The entries below contain a stretch that opens with the line containing "thallium bismuth telluride" and closes with the line containing "L12 Pd3Au (Pm-3m)"; set down that stretch exactly, both ends included, and nothing else.
=====
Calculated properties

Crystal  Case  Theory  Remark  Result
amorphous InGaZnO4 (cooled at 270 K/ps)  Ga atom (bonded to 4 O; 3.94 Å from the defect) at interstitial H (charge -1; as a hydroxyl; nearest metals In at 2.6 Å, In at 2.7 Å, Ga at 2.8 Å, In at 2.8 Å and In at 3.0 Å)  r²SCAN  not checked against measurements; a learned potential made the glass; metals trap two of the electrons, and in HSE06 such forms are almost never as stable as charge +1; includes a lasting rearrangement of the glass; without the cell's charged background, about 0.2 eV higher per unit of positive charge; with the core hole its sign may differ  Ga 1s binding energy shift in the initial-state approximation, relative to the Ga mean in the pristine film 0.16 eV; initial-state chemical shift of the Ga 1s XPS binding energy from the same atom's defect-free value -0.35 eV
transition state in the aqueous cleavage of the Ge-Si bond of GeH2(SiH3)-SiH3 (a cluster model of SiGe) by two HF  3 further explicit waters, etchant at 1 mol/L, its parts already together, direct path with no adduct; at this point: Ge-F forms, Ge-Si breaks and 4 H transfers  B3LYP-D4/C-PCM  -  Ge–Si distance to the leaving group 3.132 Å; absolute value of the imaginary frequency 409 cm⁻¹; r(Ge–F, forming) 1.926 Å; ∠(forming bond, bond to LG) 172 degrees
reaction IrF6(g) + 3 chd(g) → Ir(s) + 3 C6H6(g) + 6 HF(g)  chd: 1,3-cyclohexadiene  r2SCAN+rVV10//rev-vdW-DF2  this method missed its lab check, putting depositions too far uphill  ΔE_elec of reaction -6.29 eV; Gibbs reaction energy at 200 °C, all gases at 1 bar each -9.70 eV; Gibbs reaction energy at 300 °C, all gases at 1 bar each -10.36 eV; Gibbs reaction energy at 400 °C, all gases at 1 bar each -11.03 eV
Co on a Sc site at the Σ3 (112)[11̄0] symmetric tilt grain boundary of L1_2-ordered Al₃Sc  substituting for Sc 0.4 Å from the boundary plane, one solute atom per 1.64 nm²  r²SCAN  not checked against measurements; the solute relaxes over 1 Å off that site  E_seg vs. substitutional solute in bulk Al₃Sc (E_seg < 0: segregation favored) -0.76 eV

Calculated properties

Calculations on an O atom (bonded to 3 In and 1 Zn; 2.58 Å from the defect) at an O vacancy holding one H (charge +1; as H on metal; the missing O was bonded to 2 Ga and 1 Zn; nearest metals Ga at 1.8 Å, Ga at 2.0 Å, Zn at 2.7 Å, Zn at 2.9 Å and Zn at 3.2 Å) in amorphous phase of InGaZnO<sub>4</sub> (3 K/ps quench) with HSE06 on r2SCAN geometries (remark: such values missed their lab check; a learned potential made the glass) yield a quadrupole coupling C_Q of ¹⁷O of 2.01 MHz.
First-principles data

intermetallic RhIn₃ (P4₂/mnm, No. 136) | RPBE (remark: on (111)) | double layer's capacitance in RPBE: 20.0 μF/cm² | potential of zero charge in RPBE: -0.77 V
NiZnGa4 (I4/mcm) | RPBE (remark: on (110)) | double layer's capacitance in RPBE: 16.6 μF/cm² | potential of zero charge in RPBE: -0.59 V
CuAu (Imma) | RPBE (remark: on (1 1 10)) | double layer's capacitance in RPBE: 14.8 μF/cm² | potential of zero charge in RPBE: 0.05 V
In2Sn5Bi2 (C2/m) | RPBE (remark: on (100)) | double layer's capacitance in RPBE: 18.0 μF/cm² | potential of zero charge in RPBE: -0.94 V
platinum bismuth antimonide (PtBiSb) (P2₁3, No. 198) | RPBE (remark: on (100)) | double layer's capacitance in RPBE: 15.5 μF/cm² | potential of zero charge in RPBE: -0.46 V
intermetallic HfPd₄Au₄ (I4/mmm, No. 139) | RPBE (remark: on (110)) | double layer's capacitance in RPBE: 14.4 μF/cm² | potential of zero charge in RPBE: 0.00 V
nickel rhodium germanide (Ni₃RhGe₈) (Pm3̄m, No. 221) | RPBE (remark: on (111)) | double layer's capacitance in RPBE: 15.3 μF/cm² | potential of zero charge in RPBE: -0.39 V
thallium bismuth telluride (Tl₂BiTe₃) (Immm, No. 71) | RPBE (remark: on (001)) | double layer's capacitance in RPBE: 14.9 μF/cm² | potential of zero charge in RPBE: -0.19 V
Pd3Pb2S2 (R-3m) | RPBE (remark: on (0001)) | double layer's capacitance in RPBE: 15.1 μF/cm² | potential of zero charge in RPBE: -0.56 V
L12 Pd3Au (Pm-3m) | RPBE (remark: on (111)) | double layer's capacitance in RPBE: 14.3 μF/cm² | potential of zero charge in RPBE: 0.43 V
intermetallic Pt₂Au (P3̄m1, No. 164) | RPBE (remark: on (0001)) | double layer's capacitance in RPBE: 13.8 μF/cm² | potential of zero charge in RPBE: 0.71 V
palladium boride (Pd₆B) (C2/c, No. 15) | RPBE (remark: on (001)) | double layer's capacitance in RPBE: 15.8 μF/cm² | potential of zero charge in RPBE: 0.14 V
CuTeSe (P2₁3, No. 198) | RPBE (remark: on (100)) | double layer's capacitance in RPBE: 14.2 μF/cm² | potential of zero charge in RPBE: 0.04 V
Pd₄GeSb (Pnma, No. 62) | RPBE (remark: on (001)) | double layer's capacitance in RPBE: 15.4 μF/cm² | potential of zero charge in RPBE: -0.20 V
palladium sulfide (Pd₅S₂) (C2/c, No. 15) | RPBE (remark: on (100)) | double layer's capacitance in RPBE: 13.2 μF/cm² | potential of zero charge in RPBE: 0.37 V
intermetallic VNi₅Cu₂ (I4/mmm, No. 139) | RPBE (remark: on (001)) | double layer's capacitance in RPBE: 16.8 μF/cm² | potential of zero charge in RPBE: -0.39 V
=====
* **TASK RESPONSE**
thallium bismuth telluride (Tl₂BiTe₃) (Immm, No. 71) | RPBE (remark: on (001)) | double layer's capacitance in RPBE: 14.9 μF/cm² | potential of zero charge in RPBE: -0.19 V
Pd3Pb2S2 (R-3m) | RPBE (remark: on (0001)) | double layer's capacitance in RPBE: 15.1 μF/cm² | potential of zero charge in RPBE: -0.56 V
L12 Pd3Au (Pm-3m) | RPBE (remark: on (111)) | double layer's capacitance in RPBE: 14.3 μF/cm² | potential of zero charge in RPBE: 0.43 V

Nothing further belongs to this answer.